» **TASK BRIEF**: Reading down the listing below, count the lines where the word "ionization" shows up, then give only that count.

» **SUPPLIED MATERIAL**:
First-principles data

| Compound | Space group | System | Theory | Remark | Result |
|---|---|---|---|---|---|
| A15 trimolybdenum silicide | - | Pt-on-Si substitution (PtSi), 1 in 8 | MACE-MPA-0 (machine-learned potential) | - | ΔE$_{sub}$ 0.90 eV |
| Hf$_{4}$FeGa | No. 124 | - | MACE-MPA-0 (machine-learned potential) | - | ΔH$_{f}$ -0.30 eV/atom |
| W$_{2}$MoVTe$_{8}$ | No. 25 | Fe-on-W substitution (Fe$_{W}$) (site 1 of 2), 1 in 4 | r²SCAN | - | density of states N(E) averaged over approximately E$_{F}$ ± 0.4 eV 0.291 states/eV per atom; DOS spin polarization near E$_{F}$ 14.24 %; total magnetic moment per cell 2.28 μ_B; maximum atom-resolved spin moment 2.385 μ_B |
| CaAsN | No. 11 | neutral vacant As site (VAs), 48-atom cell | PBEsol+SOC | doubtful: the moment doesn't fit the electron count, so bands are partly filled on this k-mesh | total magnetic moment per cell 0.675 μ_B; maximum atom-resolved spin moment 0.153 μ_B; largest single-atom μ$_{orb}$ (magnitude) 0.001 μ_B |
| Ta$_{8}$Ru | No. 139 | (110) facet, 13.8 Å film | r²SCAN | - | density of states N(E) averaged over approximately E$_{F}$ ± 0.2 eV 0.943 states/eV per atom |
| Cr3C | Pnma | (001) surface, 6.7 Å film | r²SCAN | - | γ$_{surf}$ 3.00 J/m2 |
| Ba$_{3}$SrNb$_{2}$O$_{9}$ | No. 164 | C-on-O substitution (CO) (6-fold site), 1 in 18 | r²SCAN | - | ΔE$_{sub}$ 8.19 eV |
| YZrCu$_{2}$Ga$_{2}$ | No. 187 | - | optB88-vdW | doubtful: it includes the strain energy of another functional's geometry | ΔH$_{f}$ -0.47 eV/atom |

...

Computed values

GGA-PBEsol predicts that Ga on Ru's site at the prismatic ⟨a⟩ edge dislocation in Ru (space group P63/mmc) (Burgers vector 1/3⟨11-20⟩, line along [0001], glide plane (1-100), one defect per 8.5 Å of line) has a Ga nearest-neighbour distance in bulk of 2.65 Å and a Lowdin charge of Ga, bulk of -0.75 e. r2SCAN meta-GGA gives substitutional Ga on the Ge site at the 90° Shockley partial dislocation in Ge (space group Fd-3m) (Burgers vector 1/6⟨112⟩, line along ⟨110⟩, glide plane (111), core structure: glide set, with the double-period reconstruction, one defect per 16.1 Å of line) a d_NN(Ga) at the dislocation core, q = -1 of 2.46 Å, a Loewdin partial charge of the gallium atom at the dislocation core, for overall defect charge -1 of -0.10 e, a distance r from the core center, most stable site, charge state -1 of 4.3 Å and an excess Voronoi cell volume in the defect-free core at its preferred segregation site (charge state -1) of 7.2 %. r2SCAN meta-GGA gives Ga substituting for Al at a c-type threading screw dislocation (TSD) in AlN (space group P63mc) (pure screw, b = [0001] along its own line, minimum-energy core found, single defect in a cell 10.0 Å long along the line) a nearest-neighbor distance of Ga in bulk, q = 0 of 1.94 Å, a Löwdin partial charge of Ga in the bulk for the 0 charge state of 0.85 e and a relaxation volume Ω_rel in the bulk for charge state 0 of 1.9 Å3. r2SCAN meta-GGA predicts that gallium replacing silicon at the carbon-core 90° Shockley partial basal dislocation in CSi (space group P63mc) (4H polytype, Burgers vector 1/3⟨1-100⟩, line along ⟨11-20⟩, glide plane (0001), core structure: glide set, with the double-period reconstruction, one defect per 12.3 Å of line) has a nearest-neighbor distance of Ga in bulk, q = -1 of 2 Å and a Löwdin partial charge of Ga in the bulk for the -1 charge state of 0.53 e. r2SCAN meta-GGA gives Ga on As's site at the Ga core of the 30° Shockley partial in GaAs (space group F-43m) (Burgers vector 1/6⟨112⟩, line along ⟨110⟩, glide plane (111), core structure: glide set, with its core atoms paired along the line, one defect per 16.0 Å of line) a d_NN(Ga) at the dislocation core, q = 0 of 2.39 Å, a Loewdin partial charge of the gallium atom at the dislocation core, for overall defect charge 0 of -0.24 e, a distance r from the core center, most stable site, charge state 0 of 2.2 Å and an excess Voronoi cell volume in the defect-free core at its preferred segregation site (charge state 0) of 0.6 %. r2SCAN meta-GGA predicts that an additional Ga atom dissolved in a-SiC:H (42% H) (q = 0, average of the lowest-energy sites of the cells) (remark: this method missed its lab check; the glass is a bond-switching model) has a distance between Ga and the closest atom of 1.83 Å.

* * *

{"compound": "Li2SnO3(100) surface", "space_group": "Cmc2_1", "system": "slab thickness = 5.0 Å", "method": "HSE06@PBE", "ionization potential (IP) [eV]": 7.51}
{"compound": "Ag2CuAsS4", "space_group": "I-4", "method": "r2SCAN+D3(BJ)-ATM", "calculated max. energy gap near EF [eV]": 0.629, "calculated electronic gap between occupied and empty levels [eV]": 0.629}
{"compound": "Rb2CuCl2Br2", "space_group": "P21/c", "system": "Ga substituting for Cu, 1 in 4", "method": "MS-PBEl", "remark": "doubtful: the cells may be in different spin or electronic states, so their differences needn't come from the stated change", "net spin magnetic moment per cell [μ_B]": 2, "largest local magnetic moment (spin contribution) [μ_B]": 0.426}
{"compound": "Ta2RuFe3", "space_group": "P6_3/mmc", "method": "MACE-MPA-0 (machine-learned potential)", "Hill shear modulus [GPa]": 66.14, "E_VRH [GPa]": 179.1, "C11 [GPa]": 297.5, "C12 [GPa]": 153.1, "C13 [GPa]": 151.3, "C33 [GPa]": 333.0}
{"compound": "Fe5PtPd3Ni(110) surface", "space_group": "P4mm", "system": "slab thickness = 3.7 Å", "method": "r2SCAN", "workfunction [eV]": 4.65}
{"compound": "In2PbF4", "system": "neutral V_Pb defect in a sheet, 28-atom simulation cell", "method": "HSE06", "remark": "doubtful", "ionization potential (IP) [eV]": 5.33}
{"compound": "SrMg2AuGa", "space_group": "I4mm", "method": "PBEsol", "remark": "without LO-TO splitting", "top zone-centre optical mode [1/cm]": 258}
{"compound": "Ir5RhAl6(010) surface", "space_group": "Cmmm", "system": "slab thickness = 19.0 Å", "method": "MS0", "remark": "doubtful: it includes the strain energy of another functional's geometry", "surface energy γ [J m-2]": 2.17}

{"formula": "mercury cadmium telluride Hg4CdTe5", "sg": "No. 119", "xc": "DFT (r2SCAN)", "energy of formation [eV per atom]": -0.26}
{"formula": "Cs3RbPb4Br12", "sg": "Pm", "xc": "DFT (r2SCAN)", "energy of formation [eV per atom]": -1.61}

» **SOLUTION FOR THIS TASK**: 2